Your instructions:
Without altering a single word, repeat the records that follow.

Saved data entries:
####

{"compound": "In₈Bi₃P₅", "space_group": "I4̄m2, tetragonal", "method": "hybrid DFT (HSE06)", "calculated band gap [eV]": 0.00}
{"compound": "TiP₄", "space_group": "C2/m, monoclinic", "system": "using the VP₄ cell parameters", "method": "DFT-PBEsol", "calculated band gap [eV]": 0.00}
{"compound": "half-Heusler TiPtGe", "space_group": "F-43m", "system": "at 12 GPa", "method": "ωB97X", "calculated band gap [eV]": 5.87}
{"compound": "TiWAl", "space_group": "I4mm, tetragonal", "method": "SOGGA", "calculated band gap [eV]": 0.00}
{"compound": "Sr₂SnI₆", "space_group": "C2/m, monoclinic", "method": "DFT (LDA)", "calculated band gap [eV]": 2.31}
{"compound": "SnTaNbO₆", "space_group": "Cm, monoclinic", "system": "under biaxial strain of +1% in the (001) plane", "method": "Hartree-Fock", "remark": "doubtful: it relaxed to a cell whose proportions differ from the given one's by over 8%", "calculated band gap [eV]": 10.41}
{"compound": "In₄AlGaN₆", "space_group": "Pm, monoclinic", "system": "uniaxial strain ∥ [100]: +1%", "method": "hybrid DFT (HSE06)", "calculated band gap [eV]": 1.21}
{"compound": "Y₃GaO", "space_group": "Pm3̄m, cubic", "method": "hybrid DFT (HSE06)", "calculated band gap [eV]": 0.00}
{"compound": "TiNbVW", "space_group": "F4̄3m, cubic", "system": "at a pressure of 3 GPa", "method": "DFT-PBEsol", "calculated band gap [eV]": 0.00}
{"compound": "TiMoSe₃Te", "space_group": "P3m1, trigonal", "method": "hybrid DFT (HSE06)", "calculated band gap [eV]": 0.00}
{"compound": "Ag₂CdGeS₂Te₂", "space_group": "C2, monoclinic", "method": "SOGGA", "calculated band gap [eV]": 0.26}
{"compound": "ordered Sc₀.₅In₀.₂₅Ga₀.₂₅N", "space_group": "P2/m, monoclinic", "system": "under biaxial strain of +2.4% in the (001) plane, other dimensions fixed", "method": "vdW-DF3-opt2", "calculated band gap [eV]": 1.37}
{"compound": "ordered AlP₀.₄As₀.₄Sb₀.₂", "space_group": "Imm2, orthorhombic", "system": "at a pressure of 2 GPa", "method": "MS-PBEl", "calculated band gap [eV]": 1.12}
{"compound": "SrH₂S₂", "space_group": "P3̄m1, trigonal", "method": "hybrid DFT (HSE06)", "calculated band gap [eV]": 4.53}
{"compound": "RbCO₃", "space_group": "R3̄c, rhombohedral", "method": "OFR2", "calculated band gap [eV]": 0.00}
{"compound": "Mg₂Ga₂Se₃Te₂", "space_group": "P3̄m1, trigonal", "system": "using the Mg₂Al₂Se₃Te₂ cell parameters", "method": "HSE06+D3(BJ)", "calculated band gap [eV]": 1.79}
{"compound": "RbK₂Cu₃Cl₆", "space_group": "C2/m, monoclinic", "method": "optB88-vdW", "calculated band gap [eV]": 3.01}
{"compound": "KAlSbH", "space_group": "R3m", "system": "-1% biaxial strain in the (0001) plane", "method": "M06-2X", "calculated band gap [eV]": 4.00}
{"compound": "Li₃P", "space_group": "Pm3̄n, cubic", "method": "hybrid DFT (HSE06)", "calculated band gap [eV]": 1.76}
{"compound": "InGa2AlSb4", "space_group": "P3m1", "method": "PBEsol+D3", "calculated band gap [eV]": 0.00}
{"compound": "Y₆Ge₃SeS₂", "space_group": "C2/m, monoclinic", "method": "HISS", "calculated band gap [eV]": 0.00}
{"compound": "CsRbAuCl", "space_group": "F4̄3m, cubic", "method": "OFR2", "calculated band gap [eV]": 3.39}
{"compound": "ordered CrS₁.₅Se₀.₅", "space_group": "P3m1, trigonal", "system": "at a pressure of 2 GPa", "method": "HSE06+D3(BJ)", "calculated band gap [eV]": 0.58}
{"compound": "C₂HgN₂", "space_group": "I4̄2d, tetragonal", "system": "at a pressure of 1.5 GPa", "method": "HSEsol", "calculated band gap [eV]": 5.86}
{"compound": "YScPdCu", "space_group": "Amm2, orthorhombic", "method": "rMS-RPBEl", "calculated band gap [eV]": 0.00}
{"compound": "Sr₂CdSb₂", "space_group": "Cmc2₁, orthorhombic", "method": "hybrid DFT (HSE06)", "calculated band gap [eV]": 1.25}
{"compound": "MgSiO₃", "space_group": "R32, rhombohedral", "system": "at a pressure of 2 GPa", "measured": "MgSiO3 (enstatite, Pbca) at ambient pressure: band gap 8.8 eV (300 K, normal-incidence specular reflectance)", "method": "GW (G0W0 from r2SCAN)", "calculated band gap [eV]": 8.44}
{"compound": "ordered InP₀.₅As₀.₅", "space_group": "P3m1, trigonal", "method": "hybrid DFT (HSE06)", "calculated band gap [eV]": 0.60}
{"compound": "SnPb₃CGe₃", "space_group": "P3m1, trigonal", "method": "hybrid DFT (HSE06)", "calculated band gap [eV]": 0.00}
{"compound": "Cu2GaAlSe2S2", "space_group": "P1", "method": "hybrid DFT (HSE06)", "calculated band gap [eV]": 2.17}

####

Task solution:
{"compound": "In₈Bi₃P₅", "space_group": "I4̄m2, tetragonal", "method": "hybrid DFT (HSE06)", "calculated band gap [eV]": 0.00}
{"compound": "TiP₄", "space_group": "C2/m, monoclinic", "system": "using the VP₄ cell parameters", "method": "DFT-PBEsol", "calculated band gap [eV]": 0.00}
{"compound": "half-Heusler TiPtGe", "space_group": "F-43m", "system": "at 12 GPa", "method": "ωB97X", "calculated band gap [eV]": 5.87}
{"compound": "TiWAl", "space_group": "I4mm, tetragonal", "method": "SOGGA", "calculated band gap [eV]": 0.00}
{"compound": "Sr₂SnI₆", "space_group": "C2/m, monoclinic", "method": "DFT (LDA)", "calculated band gap [eV]": 2.31}
{"compound": "SnTaNbO₆", "space_group": "Cm, monoclinic", "system": "under biaxial strain of +1% in the (001) plane", "method": "Hartree-Fock", "remark": "doubtful: it relaxed to a cell whose proportions differ from the given one's by over 8%", "calculated band gap [eV]": 10.41}
{"compound": "In₄AlGaN₆", "space_group": "Pm, monoclinic", "system": "uniaxial strain ∥ [100]: +1%", "method": "hybrid DFT (HSE06)", "calculated band gap [eV]": 1.21}
{"compound": "Y₃GaO", "space_group": "Pm3̄m, cubic", "method": "hybrid DFT (HSE06)", "calculated band gap [eV]": 0.00}
{"compound": "TiNbVW", "space_group": "F4̄3m, cubic", "system": "at a pressure of 3 GPa", "method": "DFT-PBEsol", "calculated band gap [eV]": 0.00}
{"compound": "TiMoSe₃Te", "space_group": "P3m1, trigonal", "method": "hybrid DFT (HSE06)", "calculated band gap [eV]": 0.00}
{"compound": "Ag₂CdGeS₂Te₂", "space_group": "C2, monoclinic", "method": "SOGGA", "calculated band gap [eV]": 0.26}
{"compound": "ordered Sc₀.₅In₀.₂₅Ga₀.₂₅N", "space_group": "P2/m, monoclinic", "system": "under biaxial strain of +2.4% in the (001) plane, other dimensions fixed", "method": "vdW-DF3-opt2", "calculated band gap [eV]": 1.37}
{"compound": "ordered AlP₀.₄As₀.₄Sb₀.₂", "space_group": "Imm2, orthorhombic", "system": "at a pressure of 2 GPa", "method": "MS-PBEl", "calculated band gap [eV]": 1.12}
{"compound": "SrH₂S₂", "space_group": "P3̄m1, trigonal", "method": "hybrid DFT (HSE06)", "calculated band gap [eV]": 4.53}
{"compound": "RbCO₃", "space_group": "R3̄c, rhombohedral", "method": "OFR2", "calculated band gap [eV]": 0.00}
{"compound": "Mg₂Ga₂Se₃Te₂", "space_group": "P3̄m1, trigonal", "system": "using the Mg₂Al₂Se₃Te₂ cell parameters", "method": "HSE06+D3(BJ)", "calculated band gap [eV]": 1.79}
{"compound": "RbK₂Cu₃Cl₆", "space_group": "C2/m, monoclinic", "method": "optB88-vdW", "calculated band gap [eV]": 3.01}
{"compound": "KAlSbH", "space_group": "R3m", "system": "-1% biaxial strain in the (0001) plane", "method": "M06-2X", "calculated band gap [eV]": 4.00}
{"compound": "Li₃P", "space_group": "Pm3̄n, cubic", "method": "hybrid DFT (HSE06)", "calculated band gap [eV]": 1.76}
{"compound": "InGa2AlSb4", "space_group": "P3m1", "method": "PBEsol+D3", "calculated band gap [eV]": 0.00}
{"compound": "Y₆Ge₃SeS₂", "space_group": "C2/m, monoclinic", "method": "HISS", "calculated band gap [eV]": 0.00}
{"compound": "CsRbAuCl", "space_group": "F4̄3m, cubic", "method": "OFR2", "calculated band gap [eV]": 3.39}
{"compound": "ordered CrS₁.₅Se₀.₅", "space_group": "P3m1, trigonal", "system": "at a pressure of 2 GPa", "method": "HSE06+D3(BJ)", "calculated band gap [eV]": 0.58}
{"compound": "C₂HgN₂", "space_group": "I4̄2d, tetragonal", "system": "at a pressure of 1.5 GPa", "method": "HSEsol", "calculated band gap [eV]": 5.86}
{"compound": "YScPdCu", "space_group": "Amm2, orthorhombic", "method": "rMS-RPBEl", "calculated band gap [eV]": 0.00}
{"compound": "Sr₂CdSb₂", "space_group": "Cmc2₁, orthorhombic", "method": "hybrid DFT (HSE06)", "calculated band gap [eV]": 1.25}
{"compound": "MgSiO₃", "space_group": "R32, rhombohedral", "system": "at a pressure of 2 GPa", "measured": "MgSiO3 (enstatite, Pbca) at ambient pressure: band gap 8.8 eV (300 K, normal-incidence specular reflectance)", "method": "GW (G0W0 from r2SCAN)", "calculated band gap [eV]": 8.44}
{"compound": "ordered InP₀.₅As₀.₅", "space_group": "P3m1, trigonal", "method": "hybrid DFT (HSE06)", "calculated band gap [eV]": 0.60}
{"compound": "SnPb₃CGe₃", "space_group": "P3m1, trigonal", "method": "hybrid DFT (HSE06)", "calculated band gap [eV]": 0.00}
{"compound": "Cu2GaAlSe2S2", "space_group": "P1", "method": "hybrid DFT (HSE06)", "calculated band gap [eV]": 2.17}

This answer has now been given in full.